**YOUR GOAL:**
Copy each line below that contains "uniaxial".

Extracted records:
· · · · · · ·
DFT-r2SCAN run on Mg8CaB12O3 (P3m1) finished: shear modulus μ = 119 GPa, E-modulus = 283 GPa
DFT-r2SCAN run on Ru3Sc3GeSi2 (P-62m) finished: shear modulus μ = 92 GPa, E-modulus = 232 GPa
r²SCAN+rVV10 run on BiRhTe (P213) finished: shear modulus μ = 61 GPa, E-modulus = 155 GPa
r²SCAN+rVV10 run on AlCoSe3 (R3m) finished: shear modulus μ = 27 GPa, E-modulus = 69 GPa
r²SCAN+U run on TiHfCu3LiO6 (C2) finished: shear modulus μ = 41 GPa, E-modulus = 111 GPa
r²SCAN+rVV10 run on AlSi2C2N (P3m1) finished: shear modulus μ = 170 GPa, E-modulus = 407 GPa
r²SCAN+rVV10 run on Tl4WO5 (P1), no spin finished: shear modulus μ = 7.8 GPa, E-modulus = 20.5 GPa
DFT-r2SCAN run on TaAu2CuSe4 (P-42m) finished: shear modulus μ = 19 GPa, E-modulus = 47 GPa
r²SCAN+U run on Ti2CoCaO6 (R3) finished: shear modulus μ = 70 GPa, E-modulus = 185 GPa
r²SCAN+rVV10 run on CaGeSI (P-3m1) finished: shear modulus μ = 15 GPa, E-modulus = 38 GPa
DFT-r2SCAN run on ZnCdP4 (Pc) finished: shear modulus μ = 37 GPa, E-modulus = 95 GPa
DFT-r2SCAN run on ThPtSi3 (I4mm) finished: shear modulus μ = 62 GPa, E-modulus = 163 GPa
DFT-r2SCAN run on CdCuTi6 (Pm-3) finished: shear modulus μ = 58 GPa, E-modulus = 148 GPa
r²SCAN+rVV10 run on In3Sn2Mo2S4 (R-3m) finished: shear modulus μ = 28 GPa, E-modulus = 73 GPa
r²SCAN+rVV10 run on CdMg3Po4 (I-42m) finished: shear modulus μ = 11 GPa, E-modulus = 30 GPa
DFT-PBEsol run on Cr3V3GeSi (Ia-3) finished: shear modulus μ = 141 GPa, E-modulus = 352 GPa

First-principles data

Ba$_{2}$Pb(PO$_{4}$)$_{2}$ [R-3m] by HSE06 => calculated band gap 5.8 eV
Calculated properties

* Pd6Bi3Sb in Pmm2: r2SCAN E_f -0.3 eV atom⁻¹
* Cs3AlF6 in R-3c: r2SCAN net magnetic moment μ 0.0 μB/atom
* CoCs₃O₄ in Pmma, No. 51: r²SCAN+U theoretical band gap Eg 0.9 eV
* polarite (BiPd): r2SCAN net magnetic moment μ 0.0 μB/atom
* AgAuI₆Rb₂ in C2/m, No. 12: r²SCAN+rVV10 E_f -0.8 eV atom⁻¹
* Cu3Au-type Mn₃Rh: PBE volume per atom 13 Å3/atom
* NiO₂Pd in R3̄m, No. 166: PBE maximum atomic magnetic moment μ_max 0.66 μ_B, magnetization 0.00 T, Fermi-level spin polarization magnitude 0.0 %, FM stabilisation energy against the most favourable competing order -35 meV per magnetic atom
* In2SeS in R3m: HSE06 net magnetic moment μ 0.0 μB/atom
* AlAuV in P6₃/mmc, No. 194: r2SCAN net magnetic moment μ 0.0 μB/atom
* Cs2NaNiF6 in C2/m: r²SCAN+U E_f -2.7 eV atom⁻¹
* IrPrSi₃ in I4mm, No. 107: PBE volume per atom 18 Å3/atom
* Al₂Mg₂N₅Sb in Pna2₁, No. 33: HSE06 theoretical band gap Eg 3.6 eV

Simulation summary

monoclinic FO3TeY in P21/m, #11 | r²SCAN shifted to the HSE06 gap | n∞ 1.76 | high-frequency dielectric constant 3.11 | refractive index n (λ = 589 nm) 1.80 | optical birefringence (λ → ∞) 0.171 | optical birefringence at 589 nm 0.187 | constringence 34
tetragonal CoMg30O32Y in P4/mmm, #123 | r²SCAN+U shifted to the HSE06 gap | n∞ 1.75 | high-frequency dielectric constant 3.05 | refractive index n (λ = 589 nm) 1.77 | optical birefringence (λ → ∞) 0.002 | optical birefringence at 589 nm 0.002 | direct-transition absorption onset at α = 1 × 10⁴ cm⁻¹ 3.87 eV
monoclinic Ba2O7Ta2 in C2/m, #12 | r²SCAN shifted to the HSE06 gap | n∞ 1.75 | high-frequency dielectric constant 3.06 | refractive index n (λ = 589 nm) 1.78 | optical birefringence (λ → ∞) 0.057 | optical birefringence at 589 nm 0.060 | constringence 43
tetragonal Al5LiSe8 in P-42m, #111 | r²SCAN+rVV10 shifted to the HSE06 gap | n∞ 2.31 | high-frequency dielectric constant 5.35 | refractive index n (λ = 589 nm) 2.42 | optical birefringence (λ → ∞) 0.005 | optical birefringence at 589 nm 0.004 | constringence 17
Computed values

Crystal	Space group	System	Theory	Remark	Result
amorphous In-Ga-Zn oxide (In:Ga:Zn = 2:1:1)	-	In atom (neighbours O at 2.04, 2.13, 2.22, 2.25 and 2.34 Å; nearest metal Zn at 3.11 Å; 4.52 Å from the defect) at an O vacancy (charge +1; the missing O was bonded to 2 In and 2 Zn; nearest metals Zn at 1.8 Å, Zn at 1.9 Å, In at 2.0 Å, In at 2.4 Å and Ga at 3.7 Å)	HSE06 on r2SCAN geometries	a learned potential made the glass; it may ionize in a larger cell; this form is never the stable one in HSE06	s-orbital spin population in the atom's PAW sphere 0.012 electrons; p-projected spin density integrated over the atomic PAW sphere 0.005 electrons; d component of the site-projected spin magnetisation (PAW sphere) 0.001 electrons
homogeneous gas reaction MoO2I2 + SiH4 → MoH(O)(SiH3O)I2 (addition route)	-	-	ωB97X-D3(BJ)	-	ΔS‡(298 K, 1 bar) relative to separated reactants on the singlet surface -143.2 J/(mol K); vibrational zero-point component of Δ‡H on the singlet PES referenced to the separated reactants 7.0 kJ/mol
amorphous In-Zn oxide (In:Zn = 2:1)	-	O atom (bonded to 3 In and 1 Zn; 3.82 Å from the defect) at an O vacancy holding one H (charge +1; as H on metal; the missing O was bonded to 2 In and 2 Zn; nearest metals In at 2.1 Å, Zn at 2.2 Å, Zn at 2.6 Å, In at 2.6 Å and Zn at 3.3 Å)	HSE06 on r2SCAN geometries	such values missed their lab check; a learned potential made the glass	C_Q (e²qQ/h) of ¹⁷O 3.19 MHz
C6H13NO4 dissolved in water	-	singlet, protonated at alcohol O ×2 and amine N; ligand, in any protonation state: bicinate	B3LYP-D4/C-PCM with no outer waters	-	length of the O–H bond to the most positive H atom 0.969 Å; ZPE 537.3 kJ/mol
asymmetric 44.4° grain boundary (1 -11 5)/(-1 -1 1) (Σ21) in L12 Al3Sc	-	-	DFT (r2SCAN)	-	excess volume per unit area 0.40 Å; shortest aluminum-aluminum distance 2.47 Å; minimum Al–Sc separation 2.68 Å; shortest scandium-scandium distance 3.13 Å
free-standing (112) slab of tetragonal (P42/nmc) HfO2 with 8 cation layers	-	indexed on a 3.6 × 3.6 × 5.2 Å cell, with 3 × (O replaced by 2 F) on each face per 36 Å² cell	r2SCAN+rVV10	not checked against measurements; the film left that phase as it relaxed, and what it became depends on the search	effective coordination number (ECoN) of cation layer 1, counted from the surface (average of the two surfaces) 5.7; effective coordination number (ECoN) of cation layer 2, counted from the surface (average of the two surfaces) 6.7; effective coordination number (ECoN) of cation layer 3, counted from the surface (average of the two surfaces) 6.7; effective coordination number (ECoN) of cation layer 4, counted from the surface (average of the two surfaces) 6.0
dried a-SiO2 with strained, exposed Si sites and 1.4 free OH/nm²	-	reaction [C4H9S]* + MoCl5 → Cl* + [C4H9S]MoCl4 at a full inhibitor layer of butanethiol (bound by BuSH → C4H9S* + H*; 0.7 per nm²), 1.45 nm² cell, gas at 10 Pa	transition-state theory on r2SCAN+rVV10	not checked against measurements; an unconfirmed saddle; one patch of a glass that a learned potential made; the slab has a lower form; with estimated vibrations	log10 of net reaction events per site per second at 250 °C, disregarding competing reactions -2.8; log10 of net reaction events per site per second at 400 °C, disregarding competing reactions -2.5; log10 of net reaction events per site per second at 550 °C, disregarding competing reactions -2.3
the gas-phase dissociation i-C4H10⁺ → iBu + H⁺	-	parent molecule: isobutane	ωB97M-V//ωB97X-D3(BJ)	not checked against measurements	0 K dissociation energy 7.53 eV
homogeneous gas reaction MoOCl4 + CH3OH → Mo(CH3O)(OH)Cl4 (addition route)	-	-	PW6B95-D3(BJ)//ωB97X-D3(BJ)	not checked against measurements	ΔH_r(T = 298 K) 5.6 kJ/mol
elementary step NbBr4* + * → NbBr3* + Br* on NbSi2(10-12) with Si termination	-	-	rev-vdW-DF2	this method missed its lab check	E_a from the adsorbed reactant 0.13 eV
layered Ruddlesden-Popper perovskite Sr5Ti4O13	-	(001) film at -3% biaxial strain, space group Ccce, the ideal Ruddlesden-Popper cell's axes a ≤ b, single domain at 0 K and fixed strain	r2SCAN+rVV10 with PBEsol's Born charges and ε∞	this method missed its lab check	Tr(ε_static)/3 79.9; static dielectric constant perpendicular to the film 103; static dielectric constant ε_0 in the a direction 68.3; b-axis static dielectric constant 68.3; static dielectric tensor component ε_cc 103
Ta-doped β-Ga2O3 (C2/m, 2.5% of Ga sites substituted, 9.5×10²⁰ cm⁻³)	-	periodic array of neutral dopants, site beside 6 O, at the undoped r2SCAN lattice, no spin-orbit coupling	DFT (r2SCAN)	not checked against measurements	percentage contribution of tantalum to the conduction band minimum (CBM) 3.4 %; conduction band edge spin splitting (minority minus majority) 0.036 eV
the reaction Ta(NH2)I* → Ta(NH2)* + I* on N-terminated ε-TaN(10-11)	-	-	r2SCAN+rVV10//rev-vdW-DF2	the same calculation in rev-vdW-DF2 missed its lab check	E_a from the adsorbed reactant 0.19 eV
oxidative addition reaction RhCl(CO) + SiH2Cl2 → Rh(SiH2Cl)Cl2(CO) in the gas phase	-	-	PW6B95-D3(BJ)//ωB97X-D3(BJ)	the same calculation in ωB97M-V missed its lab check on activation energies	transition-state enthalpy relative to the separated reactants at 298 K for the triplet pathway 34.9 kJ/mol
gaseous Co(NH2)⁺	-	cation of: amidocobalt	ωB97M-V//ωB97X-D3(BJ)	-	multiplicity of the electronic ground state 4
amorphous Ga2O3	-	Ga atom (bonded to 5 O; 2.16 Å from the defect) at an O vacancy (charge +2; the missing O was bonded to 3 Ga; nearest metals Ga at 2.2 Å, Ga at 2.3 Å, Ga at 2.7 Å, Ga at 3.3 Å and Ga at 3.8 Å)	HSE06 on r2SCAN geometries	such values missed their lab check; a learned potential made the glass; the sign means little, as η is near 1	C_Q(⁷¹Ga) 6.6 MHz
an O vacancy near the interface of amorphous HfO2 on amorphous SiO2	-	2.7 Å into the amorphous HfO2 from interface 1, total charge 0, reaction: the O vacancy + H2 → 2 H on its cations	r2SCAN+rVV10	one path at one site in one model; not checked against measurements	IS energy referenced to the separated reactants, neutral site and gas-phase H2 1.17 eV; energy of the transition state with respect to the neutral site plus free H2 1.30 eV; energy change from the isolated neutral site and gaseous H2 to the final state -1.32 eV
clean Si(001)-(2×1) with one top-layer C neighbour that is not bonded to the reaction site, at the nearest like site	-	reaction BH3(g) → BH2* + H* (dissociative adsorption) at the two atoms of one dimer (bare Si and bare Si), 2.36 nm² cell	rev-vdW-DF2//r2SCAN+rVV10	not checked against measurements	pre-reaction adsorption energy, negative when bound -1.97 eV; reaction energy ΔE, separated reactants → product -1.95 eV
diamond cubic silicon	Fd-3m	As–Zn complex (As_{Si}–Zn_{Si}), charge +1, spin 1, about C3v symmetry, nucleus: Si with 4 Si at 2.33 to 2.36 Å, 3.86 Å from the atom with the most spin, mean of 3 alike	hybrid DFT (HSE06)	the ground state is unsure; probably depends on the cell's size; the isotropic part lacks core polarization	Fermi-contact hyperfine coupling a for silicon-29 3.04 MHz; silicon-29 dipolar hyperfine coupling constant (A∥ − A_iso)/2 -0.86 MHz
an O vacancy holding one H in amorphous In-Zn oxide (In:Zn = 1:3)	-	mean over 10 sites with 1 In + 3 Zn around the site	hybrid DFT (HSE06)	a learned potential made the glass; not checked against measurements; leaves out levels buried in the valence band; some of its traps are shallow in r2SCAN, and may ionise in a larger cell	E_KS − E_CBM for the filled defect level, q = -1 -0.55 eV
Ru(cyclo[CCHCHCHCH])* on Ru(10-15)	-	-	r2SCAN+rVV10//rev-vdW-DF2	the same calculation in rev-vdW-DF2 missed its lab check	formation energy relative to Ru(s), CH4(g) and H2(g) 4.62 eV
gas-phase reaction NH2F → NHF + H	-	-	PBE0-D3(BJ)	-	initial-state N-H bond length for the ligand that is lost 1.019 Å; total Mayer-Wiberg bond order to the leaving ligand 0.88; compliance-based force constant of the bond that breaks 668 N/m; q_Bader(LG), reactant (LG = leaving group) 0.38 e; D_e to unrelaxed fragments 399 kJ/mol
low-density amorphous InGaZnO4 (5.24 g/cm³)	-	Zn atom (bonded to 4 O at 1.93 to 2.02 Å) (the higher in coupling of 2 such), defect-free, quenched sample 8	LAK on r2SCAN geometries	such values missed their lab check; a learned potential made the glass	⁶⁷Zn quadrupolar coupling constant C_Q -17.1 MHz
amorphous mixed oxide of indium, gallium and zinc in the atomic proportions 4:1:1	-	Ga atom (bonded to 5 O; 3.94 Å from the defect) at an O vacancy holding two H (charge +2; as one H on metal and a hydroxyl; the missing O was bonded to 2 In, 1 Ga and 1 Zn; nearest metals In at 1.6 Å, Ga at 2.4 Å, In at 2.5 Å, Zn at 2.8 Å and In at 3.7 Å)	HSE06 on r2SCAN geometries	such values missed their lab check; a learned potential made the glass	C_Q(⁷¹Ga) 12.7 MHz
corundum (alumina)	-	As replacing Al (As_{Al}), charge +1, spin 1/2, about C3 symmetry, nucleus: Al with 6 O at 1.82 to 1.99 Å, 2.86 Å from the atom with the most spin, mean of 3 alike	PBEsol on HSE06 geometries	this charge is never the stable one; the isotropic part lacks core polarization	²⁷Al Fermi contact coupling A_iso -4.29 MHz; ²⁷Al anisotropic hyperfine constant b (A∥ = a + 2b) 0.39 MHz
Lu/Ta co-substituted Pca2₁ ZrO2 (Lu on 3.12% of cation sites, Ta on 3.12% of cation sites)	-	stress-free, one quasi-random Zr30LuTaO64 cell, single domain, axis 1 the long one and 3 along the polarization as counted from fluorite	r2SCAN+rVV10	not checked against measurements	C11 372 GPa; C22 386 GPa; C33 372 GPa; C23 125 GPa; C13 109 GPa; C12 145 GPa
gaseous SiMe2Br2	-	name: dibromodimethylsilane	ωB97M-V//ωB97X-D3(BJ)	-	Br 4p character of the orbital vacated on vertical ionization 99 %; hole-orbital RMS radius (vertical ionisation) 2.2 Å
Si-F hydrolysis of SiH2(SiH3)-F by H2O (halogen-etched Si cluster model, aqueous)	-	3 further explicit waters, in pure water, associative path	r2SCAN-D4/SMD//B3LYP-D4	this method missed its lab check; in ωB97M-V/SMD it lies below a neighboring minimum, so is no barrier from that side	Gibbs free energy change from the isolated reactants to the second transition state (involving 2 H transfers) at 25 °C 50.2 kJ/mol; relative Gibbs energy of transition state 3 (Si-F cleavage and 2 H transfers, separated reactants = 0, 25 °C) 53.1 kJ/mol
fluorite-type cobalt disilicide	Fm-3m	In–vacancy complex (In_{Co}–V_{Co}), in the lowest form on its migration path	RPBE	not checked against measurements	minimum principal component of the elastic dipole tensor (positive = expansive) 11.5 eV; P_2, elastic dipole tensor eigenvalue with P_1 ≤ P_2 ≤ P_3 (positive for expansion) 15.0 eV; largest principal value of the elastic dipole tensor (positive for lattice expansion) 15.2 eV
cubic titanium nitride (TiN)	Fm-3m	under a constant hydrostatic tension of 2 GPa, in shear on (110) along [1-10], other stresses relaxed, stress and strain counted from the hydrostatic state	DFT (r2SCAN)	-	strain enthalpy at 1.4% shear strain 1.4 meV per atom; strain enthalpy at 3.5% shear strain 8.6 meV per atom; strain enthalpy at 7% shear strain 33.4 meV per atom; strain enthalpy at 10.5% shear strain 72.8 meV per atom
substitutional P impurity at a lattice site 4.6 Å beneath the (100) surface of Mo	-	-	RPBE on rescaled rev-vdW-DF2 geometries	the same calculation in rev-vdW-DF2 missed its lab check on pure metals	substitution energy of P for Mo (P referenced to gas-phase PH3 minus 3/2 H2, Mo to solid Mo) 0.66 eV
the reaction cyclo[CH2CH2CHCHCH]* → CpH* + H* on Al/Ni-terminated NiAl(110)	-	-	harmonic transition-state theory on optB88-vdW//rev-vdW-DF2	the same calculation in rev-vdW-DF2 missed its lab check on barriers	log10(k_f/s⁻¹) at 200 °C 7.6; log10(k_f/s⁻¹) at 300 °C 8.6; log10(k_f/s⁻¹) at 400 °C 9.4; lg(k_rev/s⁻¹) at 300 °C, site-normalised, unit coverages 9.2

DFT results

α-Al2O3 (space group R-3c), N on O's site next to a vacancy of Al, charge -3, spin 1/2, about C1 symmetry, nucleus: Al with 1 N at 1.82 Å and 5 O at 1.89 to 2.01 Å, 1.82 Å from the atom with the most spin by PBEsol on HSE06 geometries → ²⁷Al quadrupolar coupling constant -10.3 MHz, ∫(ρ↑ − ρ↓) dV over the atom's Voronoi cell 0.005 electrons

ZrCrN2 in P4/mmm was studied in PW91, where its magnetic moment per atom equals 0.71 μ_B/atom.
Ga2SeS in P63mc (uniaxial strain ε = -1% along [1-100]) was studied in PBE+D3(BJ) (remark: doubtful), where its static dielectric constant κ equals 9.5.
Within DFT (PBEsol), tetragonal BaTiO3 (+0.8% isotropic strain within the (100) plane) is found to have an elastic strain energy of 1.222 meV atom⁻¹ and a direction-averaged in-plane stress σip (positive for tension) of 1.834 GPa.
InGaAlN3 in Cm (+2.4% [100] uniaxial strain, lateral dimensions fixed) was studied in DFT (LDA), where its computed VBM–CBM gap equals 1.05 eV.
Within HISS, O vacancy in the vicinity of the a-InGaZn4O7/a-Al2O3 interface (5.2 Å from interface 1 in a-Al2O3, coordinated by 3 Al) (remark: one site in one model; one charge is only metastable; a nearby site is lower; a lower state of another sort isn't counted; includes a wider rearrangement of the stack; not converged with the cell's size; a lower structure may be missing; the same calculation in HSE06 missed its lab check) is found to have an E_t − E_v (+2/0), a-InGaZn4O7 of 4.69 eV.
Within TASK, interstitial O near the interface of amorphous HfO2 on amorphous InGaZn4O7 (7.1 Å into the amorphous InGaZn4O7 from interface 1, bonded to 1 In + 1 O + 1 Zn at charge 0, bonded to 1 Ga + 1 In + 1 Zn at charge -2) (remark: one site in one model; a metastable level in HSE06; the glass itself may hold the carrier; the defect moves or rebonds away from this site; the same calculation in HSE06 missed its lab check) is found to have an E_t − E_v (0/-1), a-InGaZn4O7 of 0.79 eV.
· · · · · · ·
**RESULT FOR THIS TASK:**
Ga2SeS in P63mc (uniaxial strain ε = -1% along [1-100]) was studied in PBE+D3(BJ) (remark: doubtful), where its static dielectric constant κ equals 9.5.
InGaAlN3 in Cm (+2.4% [100] uniaxial strain, lateral dimensions fixed) was studied in DFT (LDA), where its computed VBM–CBM gap equals 1.05 eV.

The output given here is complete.